* About this task:
Within the records below, filter for lines carrying the word "remark" and copy them.

* Supplied records:

DFT results

Within r2SCAN meta-GGA, the Fe₈Co₂Si(201̄) surface (space group C2/m, No. 12) is found to have a γ_surf of 2.4 J/m^2.
the ZrNb₂H₆(013) surface (space group Immm, No. 71) was studied in r2SCAN+rVV10, where its γ_surf equals 1.5 J/m^2.
the Sc₆Zr₂N(100) surface (space group C2/c, No. 15) was studied in r2SCAN meta-GGA, where its γ_surf equals 1.4 J/m^2.
Within r2SCAN meta-GGA, the hexagonal barium aluminate(101̄0) surface (space group P6₃, No. 173) is found to have a γ_surf of 1.6 J/m^2.
The (100) facet of cadmium tetraphosphide (CdP₄) (space group P2₁/c, No. 14) was studied in r2SCAN meta-GGA (remark: may be polar), where its γ_surf equals 1.0 J/m^2.
Within r2SCAN meta-GGA, the SrZn₂Sb₂(103) surface (space group I4/mmm, No. 139) is found to have a γ_surf of 0.3 J/m^2.
As measured, Mg (P63/mmc) has a mean surface energy of 0.79 J/m². Within r2SCAN meta-GGA, the α-magnesium(101̄1) surface is found to have a γ_surf of 0.7 J/m^2.
Within r2SCAN+U, the Na₂MnO₃(131) surface (space group C2/m, No. 12) is found to have a γ_surf of 0.8 J/m^2.
the Sc₃Ge₇(010) surface (space group Cmmm, No. 65) was studied in r2SCAN meta-GGA, where its γ_surf equals 0.8 J/m^2.
the TaRhP(012) surface (space group Pnma, No. 62) was studied in r2SCAN meta-GGA, where its γ_surf equals 1.9 J/m^2.
The (10-1) surface of HfTi4N (space group C2/c) was studied in DFT (PBEsol), where its γ_surf equals 2.4 J/m^2.
The (010) surface of Au4InSb3 (space group Cmmm) was studied in r2SCAN+rVV10, where its γ_surf equals 0.7 J/m^2.
Within r2SCAN+rVV10, the K₄ZnBi₂(101̄1) surface (space group R3̄m, No. 166) is found to have a γ_surf of 0.2 J/m^2.
Within r2SCAN meta-GGA, the Zn₂WO₄(010) surface (space group C2/c, No. 15) is found to have a γ_surf of 0.3 J/m^2.
The (201) surface of Ta3Si2 (space group P4/mbm) was studied in r2SCAN+rVV10, where its γ_surf equals 2.4 J/m^2.
the OsSn(111) surface (space group P2₁3, No. 198) was studied in r2SCAN meta-GGA (remark: may be polar), where its γ_surf equals 1.2 J/m^2.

Simulation summary

Compound  Space group  System  Theory  Result
NdMgNi2  Pmma  (001) surface  PET-MAD  ΔE_ads of undissociated N₂ (relaxed and computed with an ML potential) -1.26 eV
Th2Ru2Pb  Cmmm  (010) surface  PET-MAD  ΔE_ads of undissociated N₂ (relaxed and computed with an ML potential) -0.79 eV
As₂Nb₂RhTc (101̄) surface  P2₁/m, #11  -  PET-MAD  ΔE_ads of undissociated N₂ (relaxed and computed with an ML potential) -0.95 eV
Th3Ir3Sn2Ge  Amm2  (011) surface  PET-MAD  ΔE_ads of undissociated N₂ (relaxed and computed with an ML potential) -0.32 eV
PdRuSb₄Th₂ (101) surface  P4̄m2, #115  -  PET-MAD  ΔE_ads of undissociated N₂ (relaxed and computed with an ML potential) -0.82 eV
RuSiY (101) surface  Pnma, #62  -  PET-MAD  ΔE_ads of undissociated N₂ (relaxed and computed with an ML potential) -1.29 eV
AuBe5-type Ni₅Zr (111) surface  F4̄3m, #216  -  PET-MAD  ΔE_ads of undissociated N₂ (relaxed and computed with an ML potential) -0.84 eV
YIr3B2  P6/mmm  (11-21) surface  PET-MAD  ΔE_ads of undissociated N₂ (relaxed and computed with an ML potential) -1.17 eV; MLIP energy of adjacent coadsorbed N₂ fragments (MLIP-relaxed structures) -1.69 eV
YNi4Cu  P6/mmm  (10-10) surface  PET-MAD  ΔE_ads of undissociated N₂ (relaxed and computed with an ML potential) -1.68 eV
LaMn₂Si₂ (001) surface  I4/mmm, #139  -  PET-MAD  ΔE_ads of undissociated N₂ (relaxed and computed with an ML potential) -0.86 eV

* Output:
The (100) facet of cadmium tetraphosphide (CdP₄) (space group P2₁/c, No. 14) was studied in r2SCAN meta-GGA (remark: may be polar), where its γ_surf equals 1.0 J/m^2.
the OsSn(111) surface (space group P2₁3, No. 198) was studied in r2SCAN meta-GGA (remark: may be polar), where its γ_surf equals 1.2 J/m^2.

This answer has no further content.